### PROBLEM TO WORK ON:
In the entries that follow, find every line containing "averaged" and copy it.

Segment Start: MATERIAL FOR THIS EXERCISE

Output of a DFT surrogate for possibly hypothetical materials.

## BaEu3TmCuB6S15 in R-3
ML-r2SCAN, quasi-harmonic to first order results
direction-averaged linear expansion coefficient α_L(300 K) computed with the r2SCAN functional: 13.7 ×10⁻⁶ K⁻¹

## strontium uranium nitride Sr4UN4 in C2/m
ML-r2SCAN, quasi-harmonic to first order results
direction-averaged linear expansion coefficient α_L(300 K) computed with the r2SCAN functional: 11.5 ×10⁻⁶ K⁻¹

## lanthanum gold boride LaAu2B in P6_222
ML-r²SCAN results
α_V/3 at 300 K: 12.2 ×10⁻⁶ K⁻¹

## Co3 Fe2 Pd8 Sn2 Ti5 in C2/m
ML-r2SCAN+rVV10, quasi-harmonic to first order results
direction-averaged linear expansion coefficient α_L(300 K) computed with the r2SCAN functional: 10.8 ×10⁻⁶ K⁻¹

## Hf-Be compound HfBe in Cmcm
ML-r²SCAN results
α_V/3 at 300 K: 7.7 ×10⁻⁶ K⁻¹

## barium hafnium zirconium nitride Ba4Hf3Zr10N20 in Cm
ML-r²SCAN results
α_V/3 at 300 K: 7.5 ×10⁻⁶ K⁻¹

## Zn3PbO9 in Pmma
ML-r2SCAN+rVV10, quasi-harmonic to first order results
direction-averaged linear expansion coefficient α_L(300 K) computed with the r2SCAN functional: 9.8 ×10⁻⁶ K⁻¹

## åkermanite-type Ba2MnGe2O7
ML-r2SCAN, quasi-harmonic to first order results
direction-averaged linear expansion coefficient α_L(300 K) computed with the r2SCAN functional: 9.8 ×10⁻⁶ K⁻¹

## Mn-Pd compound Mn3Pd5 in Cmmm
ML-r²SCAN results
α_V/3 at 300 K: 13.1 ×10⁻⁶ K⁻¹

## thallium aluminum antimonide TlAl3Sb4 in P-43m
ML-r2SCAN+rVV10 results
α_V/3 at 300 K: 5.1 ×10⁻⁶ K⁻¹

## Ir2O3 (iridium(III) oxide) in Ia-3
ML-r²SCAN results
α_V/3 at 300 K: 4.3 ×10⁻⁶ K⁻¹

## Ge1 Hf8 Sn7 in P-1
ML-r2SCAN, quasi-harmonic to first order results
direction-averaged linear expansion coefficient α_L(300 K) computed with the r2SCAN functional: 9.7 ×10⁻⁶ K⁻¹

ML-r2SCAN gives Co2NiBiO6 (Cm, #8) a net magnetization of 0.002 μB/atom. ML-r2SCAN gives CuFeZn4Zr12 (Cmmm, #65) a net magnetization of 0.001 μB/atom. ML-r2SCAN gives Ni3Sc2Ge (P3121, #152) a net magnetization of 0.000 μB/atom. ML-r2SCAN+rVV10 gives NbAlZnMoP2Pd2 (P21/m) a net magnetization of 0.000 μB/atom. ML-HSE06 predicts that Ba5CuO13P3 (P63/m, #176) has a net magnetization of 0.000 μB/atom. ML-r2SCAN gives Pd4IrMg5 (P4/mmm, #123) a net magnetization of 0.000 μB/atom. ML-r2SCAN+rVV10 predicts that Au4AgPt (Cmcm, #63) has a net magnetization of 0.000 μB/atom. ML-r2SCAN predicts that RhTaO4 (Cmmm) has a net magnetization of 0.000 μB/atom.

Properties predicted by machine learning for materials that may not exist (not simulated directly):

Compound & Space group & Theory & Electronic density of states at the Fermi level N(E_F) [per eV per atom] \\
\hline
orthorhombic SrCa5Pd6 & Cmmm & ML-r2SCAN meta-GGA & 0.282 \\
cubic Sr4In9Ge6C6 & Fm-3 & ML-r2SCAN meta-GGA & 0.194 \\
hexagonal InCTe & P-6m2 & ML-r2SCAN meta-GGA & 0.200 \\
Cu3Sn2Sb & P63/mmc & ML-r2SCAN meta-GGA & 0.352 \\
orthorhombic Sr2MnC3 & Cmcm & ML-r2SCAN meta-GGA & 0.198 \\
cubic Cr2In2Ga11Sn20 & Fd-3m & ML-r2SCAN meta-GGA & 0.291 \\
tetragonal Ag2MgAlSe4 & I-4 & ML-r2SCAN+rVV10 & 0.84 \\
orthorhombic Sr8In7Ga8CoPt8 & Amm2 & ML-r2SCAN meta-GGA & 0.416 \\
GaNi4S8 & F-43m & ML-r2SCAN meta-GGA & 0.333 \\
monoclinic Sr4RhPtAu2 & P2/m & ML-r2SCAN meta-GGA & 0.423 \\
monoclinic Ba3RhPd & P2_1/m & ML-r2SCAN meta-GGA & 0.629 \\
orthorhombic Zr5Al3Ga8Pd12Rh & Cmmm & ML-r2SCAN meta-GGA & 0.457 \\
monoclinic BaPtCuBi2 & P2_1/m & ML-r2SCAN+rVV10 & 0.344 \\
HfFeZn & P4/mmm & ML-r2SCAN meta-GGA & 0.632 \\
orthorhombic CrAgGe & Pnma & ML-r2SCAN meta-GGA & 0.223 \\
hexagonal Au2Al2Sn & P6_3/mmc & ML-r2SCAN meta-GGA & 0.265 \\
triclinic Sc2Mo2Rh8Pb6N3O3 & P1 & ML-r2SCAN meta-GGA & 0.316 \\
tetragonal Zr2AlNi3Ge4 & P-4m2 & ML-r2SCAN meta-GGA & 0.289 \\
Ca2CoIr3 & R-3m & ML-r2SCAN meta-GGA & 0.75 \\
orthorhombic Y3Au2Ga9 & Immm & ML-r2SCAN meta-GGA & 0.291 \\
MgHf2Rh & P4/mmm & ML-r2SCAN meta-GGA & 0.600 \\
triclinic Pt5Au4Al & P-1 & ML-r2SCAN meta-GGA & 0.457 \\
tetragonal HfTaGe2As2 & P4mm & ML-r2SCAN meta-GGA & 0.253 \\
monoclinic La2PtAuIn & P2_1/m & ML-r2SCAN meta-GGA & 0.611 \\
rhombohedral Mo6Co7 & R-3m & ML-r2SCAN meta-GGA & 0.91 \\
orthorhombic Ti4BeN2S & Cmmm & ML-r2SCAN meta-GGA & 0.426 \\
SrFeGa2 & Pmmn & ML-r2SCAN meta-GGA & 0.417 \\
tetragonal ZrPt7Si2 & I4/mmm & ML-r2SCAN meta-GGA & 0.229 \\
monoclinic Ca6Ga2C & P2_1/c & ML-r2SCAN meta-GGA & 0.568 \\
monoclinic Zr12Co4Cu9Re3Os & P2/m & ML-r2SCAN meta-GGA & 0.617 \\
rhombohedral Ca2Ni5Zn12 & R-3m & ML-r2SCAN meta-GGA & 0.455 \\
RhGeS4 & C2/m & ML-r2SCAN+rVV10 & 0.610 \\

Segment End: MATERIAL FOR THIS EXERCISE

### ANSWER AREA:
direction-averaged linear expansion coefficient α_L(300 K) computed with the r2SCAN functional: 13.7 ×10⁻⁶ K⁻¹
direction-averaged linear expansion coefficient α_L(300 K) computed with the r2SCAN functional: 11.5 ×10⁻⁶ K⁻¹
direction-averaged linear expansion coefficient α_L(300 K) computed with the r2SCAN functional: 10.8 ×10⁻⁶ K⁻¹
direction-averaged linear expansion coefficient α_L(300 K) computed with the r2SCAN functional: 9.8 ×10⁻⁶ K⁻¹
direction-averaged linear expansion coefficient α_L(300 K) computed with the r2SCAN functional: 9.8 ×10⁻⁶ K⁻¹
direction-averaged linear expansion coefficient α_L(300 K) computed with the r2SCAN functional: 9.7 ×10⁻⁶ K⁻¹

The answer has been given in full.